▶ [WORK REQUIRED]:
Start at the line holding "P 11.383 6.566 15.548". Write out that line and each one after it to the end of the data, unchanged.

.....

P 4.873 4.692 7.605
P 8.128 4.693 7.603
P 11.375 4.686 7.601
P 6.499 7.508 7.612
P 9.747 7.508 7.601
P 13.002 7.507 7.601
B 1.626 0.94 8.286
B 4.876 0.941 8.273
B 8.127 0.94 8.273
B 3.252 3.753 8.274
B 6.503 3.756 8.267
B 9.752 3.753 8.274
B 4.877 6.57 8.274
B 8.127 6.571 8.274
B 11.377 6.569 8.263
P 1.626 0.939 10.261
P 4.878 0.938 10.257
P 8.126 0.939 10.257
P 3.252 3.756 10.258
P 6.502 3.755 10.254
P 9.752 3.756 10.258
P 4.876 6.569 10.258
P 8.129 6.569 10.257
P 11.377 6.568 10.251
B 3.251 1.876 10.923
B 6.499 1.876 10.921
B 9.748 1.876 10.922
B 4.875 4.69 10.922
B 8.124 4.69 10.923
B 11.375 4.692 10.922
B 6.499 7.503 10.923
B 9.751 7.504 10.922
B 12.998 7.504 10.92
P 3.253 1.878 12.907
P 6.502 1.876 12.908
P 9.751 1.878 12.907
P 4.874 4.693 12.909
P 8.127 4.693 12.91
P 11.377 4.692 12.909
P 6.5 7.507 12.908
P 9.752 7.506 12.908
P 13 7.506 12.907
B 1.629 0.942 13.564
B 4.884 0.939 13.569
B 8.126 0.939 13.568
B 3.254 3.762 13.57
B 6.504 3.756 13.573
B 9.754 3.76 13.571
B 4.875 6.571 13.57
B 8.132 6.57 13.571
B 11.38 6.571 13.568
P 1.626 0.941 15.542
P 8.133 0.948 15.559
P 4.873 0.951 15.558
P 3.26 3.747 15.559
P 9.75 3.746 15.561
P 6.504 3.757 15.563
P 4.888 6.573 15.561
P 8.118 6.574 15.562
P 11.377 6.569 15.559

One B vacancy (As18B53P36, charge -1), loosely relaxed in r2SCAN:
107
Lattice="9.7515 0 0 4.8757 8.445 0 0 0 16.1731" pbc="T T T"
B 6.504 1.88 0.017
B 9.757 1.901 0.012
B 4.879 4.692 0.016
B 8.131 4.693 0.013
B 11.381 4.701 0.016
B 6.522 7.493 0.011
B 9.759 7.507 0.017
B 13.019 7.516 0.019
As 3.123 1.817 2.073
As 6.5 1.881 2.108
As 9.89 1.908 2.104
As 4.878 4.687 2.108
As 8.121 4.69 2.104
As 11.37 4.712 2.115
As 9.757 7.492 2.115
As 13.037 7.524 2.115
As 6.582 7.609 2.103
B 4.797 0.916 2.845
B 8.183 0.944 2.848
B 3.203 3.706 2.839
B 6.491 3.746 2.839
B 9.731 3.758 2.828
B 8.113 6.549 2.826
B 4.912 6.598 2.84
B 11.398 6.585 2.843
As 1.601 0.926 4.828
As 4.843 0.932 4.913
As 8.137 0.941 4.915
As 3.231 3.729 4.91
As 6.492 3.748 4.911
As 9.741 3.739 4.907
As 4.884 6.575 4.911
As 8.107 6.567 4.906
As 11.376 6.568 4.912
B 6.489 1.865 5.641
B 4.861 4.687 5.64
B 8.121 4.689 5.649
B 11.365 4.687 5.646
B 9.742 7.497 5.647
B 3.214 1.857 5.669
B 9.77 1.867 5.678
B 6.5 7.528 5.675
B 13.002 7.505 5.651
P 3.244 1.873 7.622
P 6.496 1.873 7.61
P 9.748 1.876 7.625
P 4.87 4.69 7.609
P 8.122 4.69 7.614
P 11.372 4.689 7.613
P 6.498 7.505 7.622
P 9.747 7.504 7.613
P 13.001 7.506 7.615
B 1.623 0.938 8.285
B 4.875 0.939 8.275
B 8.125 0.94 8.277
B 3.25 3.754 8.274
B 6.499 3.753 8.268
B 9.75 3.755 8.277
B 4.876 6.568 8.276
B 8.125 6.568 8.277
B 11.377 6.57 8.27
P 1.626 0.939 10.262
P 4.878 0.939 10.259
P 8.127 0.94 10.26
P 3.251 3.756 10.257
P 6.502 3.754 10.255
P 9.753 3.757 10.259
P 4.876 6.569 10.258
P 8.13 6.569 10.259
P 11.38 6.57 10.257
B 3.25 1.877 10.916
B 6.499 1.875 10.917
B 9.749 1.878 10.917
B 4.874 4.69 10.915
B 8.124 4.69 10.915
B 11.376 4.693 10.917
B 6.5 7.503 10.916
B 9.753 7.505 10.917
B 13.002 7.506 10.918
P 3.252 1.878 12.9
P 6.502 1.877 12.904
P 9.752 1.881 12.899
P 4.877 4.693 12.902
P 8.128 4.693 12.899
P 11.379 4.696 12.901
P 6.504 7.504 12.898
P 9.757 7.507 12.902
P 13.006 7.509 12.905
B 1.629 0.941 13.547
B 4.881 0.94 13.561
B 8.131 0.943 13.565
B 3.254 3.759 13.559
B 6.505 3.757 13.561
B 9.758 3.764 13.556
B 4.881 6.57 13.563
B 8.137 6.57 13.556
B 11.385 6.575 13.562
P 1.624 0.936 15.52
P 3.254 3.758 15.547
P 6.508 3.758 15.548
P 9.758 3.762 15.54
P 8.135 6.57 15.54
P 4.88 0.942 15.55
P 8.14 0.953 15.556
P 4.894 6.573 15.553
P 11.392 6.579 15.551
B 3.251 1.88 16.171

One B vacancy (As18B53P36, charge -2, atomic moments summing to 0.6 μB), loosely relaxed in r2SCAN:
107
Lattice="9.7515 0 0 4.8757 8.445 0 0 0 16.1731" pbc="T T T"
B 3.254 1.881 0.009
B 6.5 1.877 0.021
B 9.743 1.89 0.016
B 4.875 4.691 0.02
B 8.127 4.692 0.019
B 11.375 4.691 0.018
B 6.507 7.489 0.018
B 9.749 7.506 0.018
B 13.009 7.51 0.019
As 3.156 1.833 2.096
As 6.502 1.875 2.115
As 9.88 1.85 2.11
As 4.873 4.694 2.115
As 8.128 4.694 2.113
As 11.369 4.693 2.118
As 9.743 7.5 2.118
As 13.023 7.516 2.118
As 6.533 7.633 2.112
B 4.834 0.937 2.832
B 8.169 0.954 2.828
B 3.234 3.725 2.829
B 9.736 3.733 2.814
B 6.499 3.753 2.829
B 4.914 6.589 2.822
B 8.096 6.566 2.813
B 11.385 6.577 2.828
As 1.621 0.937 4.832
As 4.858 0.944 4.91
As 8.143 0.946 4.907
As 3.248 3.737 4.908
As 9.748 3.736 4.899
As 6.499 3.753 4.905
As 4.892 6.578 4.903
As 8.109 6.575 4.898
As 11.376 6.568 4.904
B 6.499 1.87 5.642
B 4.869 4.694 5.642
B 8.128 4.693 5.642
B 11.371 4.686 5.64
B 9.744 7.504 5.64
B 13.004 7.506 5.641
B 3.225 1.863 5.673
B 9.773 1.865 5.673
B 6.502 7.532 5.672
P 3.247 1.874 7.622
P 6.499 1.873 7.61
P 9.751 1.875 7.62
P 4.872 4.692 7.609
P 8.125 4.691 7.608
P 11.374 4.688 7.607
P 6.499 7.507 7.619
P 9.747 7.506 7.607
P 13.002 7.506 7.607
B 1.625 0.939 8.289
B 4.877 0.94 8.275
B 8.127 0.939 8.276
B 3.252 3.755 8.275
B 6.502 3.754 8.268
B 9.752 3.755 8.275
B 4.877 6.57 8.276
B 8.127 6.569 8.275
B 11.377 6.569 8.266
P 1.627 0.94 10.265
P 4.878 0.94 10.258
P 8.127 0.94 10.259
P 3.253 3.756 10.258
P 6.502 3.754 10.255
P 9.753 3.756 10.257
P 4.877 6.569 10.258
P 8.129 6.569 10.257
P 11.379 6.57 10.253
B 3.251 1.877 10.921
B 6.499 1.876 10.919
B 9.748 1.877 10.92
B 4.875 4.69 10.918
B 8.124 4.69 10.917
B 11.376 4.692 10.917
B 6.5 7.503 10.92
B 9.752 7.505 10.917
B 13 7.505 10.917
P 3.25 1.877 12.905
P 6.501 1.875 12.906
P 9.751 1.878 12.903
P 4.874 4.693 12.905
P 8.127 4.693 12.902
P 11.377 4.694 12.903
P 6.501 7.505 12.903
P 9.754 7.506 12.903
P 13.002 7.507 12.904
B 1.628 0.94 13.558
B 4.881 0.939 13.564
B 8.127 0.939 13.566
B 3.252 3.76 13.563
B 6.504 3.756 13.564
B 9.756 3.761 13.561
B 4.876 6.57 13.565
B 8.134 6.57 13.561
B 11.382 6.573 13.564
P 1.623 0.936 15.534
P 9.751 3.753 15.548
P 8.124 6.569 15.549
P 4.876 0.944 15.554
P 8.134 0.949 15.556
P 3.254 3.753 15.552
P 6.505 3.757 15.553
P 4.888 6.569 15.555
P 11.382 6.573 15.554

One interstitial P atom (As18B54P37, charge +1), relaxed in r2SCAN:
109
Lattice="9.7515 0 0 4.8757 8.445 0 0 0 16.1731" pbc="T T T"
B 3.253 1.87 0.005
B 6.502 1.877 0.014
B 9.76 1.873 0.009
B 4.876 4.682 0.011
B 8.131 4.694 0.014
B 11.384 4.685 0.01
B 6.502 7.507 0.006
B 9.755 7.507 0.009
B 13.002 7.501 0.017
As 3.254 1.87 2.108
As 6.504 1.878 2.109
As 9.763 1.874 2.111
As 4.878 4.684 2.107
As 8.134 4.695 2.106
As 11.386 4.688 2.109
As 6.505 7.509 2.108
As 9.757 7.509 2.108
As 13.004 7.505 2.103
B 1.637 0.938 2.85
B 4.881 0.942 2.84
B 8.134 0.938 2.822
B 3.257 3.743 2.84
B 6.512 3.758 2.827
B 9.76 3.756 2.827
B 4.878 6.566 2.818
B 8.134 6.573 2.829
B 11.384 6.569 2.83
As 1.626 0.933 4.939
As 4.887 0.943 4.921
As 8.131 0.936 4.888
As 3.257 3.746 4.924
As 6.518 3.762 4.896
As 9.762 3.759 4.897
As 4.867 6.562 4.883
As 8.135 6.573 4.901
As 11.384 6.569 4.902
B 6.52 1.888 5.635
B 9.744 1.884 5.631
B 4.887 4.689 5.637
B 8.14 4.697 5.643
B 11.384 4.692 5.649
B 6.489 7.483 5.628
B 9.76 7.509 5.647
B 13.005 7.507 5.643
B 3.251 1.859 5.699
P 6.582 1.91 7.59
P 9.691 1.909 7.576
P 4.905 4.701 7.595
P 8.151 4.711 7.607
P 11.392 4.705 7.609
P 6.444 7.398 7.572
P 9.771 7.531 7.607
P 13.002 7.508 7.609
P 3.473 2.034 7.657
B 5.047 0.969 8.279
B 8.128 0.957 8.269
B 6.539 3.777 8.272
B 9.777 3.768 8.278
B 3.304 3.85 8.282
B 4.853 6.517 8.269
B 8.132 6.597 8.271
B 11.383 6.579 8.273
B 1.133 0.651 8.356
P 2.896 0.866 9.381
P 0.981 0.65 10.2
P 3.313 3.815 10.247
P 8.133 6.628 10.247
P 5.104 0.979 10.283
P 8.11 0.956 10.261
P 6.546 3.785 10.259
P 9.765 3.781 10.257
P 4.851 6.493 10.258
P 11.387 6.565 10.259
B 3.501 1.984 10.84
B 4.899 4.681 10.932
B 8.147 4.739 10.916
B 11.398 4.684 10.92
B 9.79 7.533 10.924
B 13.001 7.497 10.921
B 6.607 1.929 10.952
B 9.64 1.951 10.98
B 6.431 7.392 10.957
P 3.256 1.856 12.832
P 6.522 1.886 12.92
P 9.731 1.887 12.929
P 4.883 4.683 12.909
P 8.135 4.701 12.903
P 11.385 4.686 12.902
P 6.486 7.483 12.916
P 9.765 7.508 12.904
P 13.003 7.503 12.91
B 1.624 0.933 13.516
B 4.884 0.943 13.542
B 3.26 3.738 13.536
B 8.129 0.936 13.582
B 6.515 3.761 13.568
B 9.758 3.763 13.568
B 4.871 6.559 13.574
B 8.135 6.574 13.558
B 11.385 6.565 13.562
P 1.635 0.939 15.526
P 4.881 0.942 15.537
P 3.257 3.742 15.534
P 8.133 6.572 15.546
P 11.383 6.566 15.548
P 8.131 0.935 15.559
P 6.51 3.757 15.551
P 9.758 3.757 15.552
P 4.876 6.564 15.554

.....

▶ [EXERCISE RESULT]:
P 11.383 6.566 15.548
P 8.131 0.935 15.559
P 6.51 3.757 15.551
P 9.758 3.757 15.552
P 4.876 6.564 15.554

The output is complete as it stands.